- Task description: The data must be copied over exactly and in full.

- Supplied material:
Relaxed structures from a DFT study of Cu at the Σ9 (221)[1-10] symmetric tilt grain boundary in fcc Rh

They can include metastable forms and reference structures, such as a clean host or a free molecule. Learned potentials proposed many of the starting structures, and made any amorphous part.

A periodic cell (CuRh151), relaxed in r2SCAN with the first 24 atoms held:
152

- Answer to the exercise:
Relaxed structures from a DFT study of Cu at the Σ9 (221)[1-10] symmetric tilt grain boundary in fcc Rh

They can include metastable forms and reference structures, such as a clean host or a free molecule. Learned potentials proposed many of the starting structures, and made any amorphous part.

A periodic cell (CuRh151), relaxed in r2SCAN with the first 24 atoms held:
152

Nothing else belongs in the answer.